◆ **What is being asked**: Print, exactly as written, every line from the first line of the records below through the line containing "25 ×10¹⁰ W/(m K² s)", and nothing further.

Saved data entries
══════════
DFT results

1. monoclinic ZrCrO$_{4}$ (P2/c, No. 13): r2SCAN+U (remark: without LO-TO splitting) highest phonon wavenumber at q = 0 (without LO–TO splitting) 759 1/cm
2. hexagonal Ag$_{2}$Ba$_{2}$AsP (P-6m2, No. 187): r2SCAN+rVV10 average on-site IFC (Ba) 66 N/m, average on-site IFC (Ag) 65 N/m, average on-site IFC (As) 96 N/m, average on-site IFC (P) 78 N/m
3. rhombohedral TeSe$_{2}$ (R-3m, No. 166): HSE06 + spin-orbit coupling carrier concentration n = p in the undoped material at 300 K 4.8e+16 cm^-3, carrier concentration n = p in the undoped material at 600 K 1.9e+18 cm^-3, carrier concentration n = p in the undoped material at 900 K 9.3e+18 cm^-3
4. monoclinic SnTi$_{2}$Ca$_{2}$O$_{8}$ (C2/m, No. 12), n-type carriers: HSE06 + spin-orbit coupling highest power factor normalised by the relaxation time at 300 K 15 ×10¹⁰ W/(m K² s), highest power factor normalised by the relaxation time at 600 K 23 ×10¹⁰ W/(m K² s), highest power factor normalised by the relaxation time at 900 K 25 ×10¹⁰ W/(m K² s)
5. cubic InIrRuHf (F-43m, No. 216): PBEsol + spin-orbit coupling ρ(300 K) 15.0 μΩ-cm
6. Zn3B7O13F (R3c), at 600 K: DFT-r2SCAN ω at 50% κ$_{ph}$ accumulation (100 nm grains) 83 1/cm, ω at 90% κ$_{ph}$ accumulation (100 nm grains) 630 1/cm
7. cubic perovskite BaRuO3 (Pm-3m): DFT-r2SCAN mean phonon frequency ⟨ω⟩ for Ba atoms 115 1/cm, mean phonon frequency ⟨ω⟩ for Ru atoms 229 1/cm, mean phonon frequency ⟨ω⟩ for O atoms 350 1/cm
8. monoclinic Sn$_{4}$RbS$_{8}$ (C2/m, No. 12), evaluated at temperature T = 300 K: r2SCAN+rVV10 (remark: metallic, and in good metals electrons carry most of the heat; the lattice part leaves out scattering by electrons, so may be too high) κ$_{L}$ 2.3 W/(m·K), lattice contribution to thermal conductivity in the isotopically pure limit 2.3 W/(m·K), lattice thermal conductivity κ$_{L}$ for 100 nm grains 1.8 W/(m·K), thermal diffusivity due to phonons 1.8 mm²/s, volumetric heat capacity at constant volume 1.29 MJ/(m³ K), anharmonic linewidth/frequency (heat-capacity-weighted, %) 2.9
══════════
◆ **Expected answer**:
DFT results

1. monoclinic ZrCrO$_{4}$ (P2/c, No. 13): r2SCAN+U (remark: without LO-TO splitting) highest phonon wavenumber at q = 0 (without LO–TO splitting) 759 1/cm
2. hexagonal Ag$_{2}$Ba$_{2}$AsP (P-6m2, No. 187): r2SCAN+rVV10 average on-site IFC (Ba) 66 N/m, average on-site IFC (Ag) 65 N/m, average on-site IFC (As) 96 N/m, average on-site IFC (P) 78 N/m
3. rhombohedral TeSe$_{2}$ (R-3m, No. 166): HSE06 + spin-orbit coupling carrier concentration n = p in the undoped material at 300 K 4.8e+16 cm^-3, carrier concentration n = p in the undoped material at 600 K 1.9e+18 cm^-3, carrier concentration n = p in the undoped material at 900 K 9.3e+18 cm^-3
4. monoclinic SnTi$_{2}$Ca$_{2}$O$_{8}$ (C2/m, No. 12), n-type carriers: HSE06 + spin-orbit coupling highest power factor normalised by the relaxation time at 300 K 15 ×10¹⁰ W/(m K² s), highest power factor normalised by the relaxation time at 600 K 23 ×10¹⁰ W/(m K² s), highest power factor normalised by the relaxation time at 900 K 25 ×10¹⁰ W/(m K² s)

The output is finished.